• _Exercise details_: Once the line with "Ba2ScTaO6 in Fm-3m, Mg" is found in the entries below, repeat that line and every one after it exactly, ending at the last.

• _Supplied entries_:
Ta2Ni3O8 in Pbam, Mn on Ni's site, in the growth that favours it most | ML-r2SCAN with HSE06 band edges (remark: further charges may be stable) | defect formation energy E^f for a mid-gap Fermi level 0.12 eV
orthorhombic Al<sub>2</sub>BBa<sub>2</sub>BiF<sub>4</sub>O<sub>6</sub> in Pmm2, oxygen vacancy (VO), in the growth that favours it most | ML-r2SCAN with HSE06 band edges (remark: further charges may be stable) | defect formation energy E^f for a mid-gap Fermi level 2.09 eV
rhombohedral O<sub>6</sub>ScTi<sub>2</sub>V in R-3, hafnium at the scandium position (Hf<sub>Sc</sub>), in the growth that favours it most | ML-r2SCAN with HSE06 band edges (remark: further charges may be stable) | defect formation energy E^f for a mid-gap Fermi level 0.11 eV
rhombohedral Mg<sub>3</sub>O<sub>12</sub>Ti<sub>4</sub>Zn in R3, oxygen vacancy (VO), in the growth that favours it most | ML-r2SCAN with HSE06 band edges (remark: further charges may be stable) | defect formation energy E^f for a mid-gap Fermi level 0.38 eV
triclinic AlBa<sub>4</sub>Se<sub>5</sub> in P-1, potassium at the barium position (KBa), in the growth that favours it most | ML-r2SCAN+rVV10 with HSE06 band edges (remark: further charges may be stable) | defect formation energy E^f for a mid-gap Fermi level -0.16 eV
orthorhombic Ag<sub>2</sub>GeO<sub>2</sub>Se in Cmc2<sub>1</sub>, calcium at the silver position (CaAg) | an ML model of the study of a defect (r2SCAN, against HSE06's band edges) (remark: further charges may be stable) | ΔE<sub>f</sub> of the defect at midgap under optimal growth conditions for its formation 0.86 eV
ZrO2 in P21/c, Nb on Zr's site | an ML model of the study of a defect (r2SCAN, against HSE06's band edges) (remark: further charges may be stable) | ΔE<sub>f</sub> of the defect at midgap under optimal growth conditions for its formation -0.25 eV
orthorhombic As<sub>2</sub>RbS<sub>3</sub> in Pnma, oxygen at the sulfur position (OS), in the growth that favours it most | ML-r2SCAN+rVV10 with HSE06 band edges (remark: further charges may be stable) | defect formation energy E^f for a mid-gap Fermi level 0.45 eV
C2Te2F6 in P21/c, interstitial H | an ML model of the study of a defect (r2SCAN+rVV10, against HSE06's band edges) (remark: further charges may be stable) | ΔE<sub>f</sub> of the defect at midgap under optimal growth conditions for its formation 1.16 eV
rhombohedral HfHgO<sub>3</sub> in R-3, fluorine at the oxygen position (FO) | an ML model of the study of a defect (r2SCAN+rVV10, against HSE06's band edges) (remark: further charges may be stable) | ΔE<sub>f</sub> of the defect at midgap under optimal growth conditions for its formation -0.13 eV
monoclinic Ge<sub>2</sub>O<sub>7</sub>Sc<sub>2</sub> in C2/m, fluorine at the oxygen position (FO), in the growth that favours it most | ML-r2SCAN with HSE06 band edges (remark: further charges may be stable) | defect formation energy E^f for a mid-gap Fermi level 0.49 eV
orthorhombic BrGaGeHg in Pmma, hydrogen in an interstitial position (H<sub>i</sub>) | an ML model of the study of a defect (r2SCAN+rVV10, against HSE06's band edges) (remark: further charges may be stable) | ΔE<sub>f</sub> of the defect at midgap under optimal growth conditions for its formation 1.26 eV
tetragonal As<sub>4</sub>Be<sub>2</sub>GeSn in I-4, vanadium at the tin position, in the growth that favours it most | ML-r2SCAN with HSE06 band edges (remark: further charges may be stable) | defect formation energy E^f for a mid-gap Fermi level 1.08 eV
Ba2ScTaO6 in Fm-3m, Mg on Sc's site, in the growth that favours it most | ML-r2SCAN with HSE06 band edges (remark: further charges may be stable) | defect formation energy E^f for a mid-gap Fermi level -0.77 eV
monoclinic LaNb<sub>7</sub>O<sub>12</sub> in P2<sub>1</sub>/c, fluorine at the oxygen position (FO), in the growth that favours it most | ML-r2SCAN with HSE06 band edges (remark: further charges may be stable) | defect formation energy E^f for a mid-gap Fermi level 0.15 eV
monoclinic Ca<sub>3</sub>Ga<sub>2</sub>P<sub>4</sub> in C2/c, bismuth at the phosphorus position (BiP), in the growth that favours it most | ML-r2SCAN with HSE06 band edges (remark: further charges may be stable) | defect formation energy E^f for a mid-gap Fermi level 1.11 eV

• _Problem solution_:
Ba2ScTaO6 in Fm-3m, Mg on Sc's site, in the growth that favours it most | ML-r2SCAN with HSE06 band edges (remark: further charges may be stable) | defect formation energy E^f for a mid-gap Fermi level -0.77 eV
monoclinic LaNb<sub>7</sub>O<sub>12</sub> in P2<sub>1</sub>/c, fluorine at the oxygen position (FO), in the growth that favours it most | ML-r2SCAN with HSE06 band edges (remark: further charges may be stable) | defect formation energy E^f for a mid-gap Fermi level 0.15 eV
monoclinic Ca<sub>3</sub>Ga<sub>2</sub>P<sub>4</sub> in C2/c, bismuth at the phosphorus position (BiP), in the growth that favours it most | ML-r2SCAN with HSE06 band edges (remark: further charges may be stable) | defect formation energy E^f for a mid-gap Fermi level 1.11 eV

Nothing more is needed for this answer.